§ **EXERCISE AIM**
When you reach the line containing "A: The electron" in the records below, start copying exactly, and stop once you have copied the line containing "geometry | 0.50 |".

§ **EXCERPTED RECORDS**
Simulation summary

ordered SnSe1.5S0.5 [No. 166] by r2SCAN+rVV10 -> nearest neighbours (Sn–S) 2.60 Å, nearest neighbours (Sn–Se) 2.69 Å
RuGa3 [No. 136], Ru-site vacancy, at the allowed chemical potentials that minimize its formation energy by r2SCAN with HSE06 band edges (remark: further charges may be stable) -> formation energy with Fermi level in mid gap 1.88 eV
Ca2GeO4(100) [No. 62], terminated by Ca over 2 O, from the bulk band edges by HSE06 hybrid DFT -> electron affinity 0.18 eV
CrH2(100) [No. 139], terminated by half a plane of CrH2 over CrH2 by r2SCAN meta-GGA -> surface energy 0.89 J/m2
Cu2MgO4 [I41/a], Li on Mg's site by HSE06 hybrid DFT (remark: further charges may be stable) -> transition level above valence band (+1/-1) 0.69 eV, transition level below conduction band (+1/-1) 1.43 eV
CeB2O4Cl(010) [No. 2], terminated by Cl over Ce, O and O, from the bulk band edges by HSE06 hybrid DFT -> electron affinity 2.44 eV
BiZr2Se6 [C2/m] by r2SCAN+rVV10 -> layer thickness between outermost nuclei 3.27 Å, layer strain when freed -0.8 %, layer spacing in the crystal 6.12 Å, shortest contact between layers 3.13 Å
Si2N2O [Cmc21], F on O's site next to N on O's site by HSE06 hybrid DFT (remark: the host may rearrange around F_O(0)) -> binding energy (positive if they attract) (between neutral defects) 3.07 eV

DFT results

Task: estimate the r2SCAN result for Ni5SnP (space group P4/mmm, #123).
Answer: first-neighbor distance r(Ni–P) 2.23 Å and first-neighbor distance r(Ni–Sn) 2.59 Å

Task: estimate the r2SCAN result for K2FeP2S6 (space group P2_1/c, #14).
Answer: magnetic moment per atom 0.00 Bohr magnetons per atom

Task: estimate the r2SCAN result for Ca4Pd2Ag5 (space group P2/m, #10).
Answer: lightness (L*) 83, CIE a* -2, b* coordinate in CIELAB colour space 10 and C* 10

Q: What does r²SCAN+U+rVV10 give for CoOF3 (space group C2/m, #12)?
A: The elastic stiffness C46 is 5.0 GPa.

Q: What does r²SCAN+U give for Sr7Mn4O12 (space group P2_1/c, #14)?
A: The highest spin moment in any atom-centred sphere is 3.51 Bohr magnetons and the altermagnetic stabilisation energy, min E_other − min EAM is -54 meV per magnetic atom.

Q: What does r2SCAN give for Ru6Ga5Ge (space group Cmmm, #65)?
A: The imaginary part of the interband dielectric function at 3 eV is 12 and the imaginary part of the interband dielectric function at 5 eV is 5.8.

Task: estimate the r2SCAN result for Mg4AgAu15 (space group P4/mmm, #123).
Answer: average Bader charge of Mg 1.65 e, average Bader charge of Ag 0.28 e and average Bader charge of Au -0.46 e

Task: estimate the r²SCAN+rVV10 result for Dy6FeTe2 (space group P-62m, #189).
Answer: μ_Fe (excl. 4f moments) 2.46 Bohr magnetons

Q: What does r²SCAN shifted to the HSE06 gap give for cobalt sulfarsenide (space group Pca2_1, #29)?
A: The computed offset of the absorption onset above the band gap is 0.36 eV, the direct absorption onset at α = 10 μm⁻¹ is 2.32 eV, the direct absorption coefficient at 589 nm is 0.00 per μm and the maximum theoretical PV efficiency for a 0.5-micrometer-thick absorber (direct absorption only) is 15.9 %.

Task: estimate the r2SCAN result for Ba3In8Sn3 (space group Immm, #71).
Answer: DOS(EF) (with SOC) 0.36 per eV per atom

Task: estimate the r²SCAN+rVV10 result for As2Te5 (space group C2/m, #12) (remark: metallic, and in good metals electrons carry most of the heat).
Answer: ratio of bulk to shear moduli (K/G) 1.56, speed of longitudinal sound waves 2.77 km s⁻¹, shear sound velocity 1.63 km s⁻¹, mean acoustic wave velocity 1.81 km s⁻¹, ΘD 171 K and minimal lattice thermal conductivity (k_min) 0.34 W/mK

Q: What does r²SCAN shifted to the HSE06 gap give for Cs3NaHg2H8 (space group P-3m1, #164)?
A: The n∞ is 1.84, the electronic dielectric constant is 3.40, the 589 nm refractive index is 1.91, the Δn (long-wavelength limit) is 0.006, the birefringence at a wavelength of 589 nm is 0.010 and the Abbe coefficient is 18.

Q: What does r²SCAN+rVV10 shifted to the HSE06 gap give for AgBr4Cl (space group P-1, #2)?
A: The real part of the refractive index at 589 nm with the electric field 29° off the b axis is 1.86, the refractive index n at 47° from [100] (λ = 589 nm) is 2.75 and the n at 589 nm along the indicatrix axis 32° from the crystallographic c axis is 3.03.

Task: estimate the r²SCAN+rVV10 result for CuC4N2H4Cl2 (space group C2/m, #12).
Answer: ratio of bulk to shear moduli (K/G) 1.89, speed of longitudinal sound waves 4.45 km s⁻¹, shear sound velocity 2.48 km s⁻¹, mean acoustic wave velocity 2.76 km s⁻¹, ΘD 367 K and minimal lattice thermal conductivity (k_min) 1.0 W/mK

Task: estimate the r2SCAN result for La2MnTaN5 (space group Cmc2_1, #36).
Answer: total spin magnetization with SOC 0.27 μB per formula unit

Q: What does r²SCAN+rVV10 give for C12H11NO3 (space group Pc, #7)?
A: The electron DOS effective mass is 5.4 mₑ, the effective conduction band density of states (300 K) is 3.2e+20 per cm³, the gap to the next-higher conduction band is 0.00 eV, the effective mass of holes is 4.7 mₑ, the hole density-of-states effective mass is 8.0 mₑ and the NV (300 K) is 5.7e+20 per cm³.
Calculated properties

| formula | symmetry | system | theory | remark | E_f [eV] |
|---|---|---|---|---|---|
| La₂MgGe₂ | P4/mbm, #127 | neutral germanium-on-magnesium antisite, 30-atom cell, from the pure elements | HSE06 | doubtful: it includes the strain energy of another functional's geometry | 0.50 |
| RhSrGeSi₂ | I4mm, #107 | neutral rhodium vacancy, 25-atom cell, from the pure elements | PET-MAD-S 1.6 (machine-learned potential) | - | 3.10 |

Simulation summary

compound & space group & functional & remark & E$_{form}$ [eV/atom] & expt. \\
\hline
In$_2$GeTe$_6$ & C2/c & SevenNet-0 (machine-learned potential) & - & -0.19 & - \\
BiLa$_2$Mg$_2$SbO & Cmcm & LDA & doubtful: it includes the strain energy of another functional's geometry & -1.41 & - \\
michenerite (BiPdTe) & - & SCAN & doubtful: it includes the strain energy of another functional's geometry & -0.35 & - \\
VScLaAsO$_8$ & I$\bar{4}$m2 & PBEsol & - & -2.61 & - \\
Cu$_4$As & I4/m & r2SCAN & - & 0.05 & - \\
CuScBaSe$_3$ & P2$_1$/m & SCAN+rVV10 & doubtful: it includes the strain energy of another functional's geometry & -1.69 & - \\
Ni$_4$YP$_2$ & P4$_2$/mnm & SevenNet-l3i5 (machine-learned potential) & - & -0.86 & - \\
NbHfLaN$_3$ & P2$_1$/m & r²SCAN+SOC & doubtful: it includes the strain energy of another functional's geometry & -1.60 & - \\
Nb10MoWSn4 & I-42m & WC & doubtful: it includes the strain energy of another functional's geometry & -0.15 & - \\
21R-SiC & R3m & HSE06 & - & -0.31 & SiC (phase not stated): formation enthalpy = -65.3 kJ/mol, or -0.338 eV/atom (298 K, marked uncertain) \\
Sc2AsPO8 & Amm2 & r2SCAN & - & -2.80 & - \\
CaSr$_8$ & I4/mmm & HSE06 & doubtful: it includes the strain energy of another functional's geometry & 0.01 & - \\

§ **OUTPUT BELOW**
A: The electron DOS effective mass is 5.4 mₑ, the effective conduction band density of states (300 K) is 3.2e+20 per cm³, the gap to the next-higher conduction band is 0.00 eV, the effective mass of holes is 4.7 mₑ, the hole density-of-states effective mass is 8.0 mₑ and the NV (300 K) is 5.7e+20 per cm³.
Calculated properties

| formula | symmetry | system | theory | remark | E_f [eV] |
|---|---|---|---|---|---|
| La₂MgGe₂ | P4/mbm, #127 | neutral germanium-on-magnesium antisite, 30-atom cell, from the pure elements | HSE06 | doubtful: it includes the strain energy of another functional's geometry | 0.50 |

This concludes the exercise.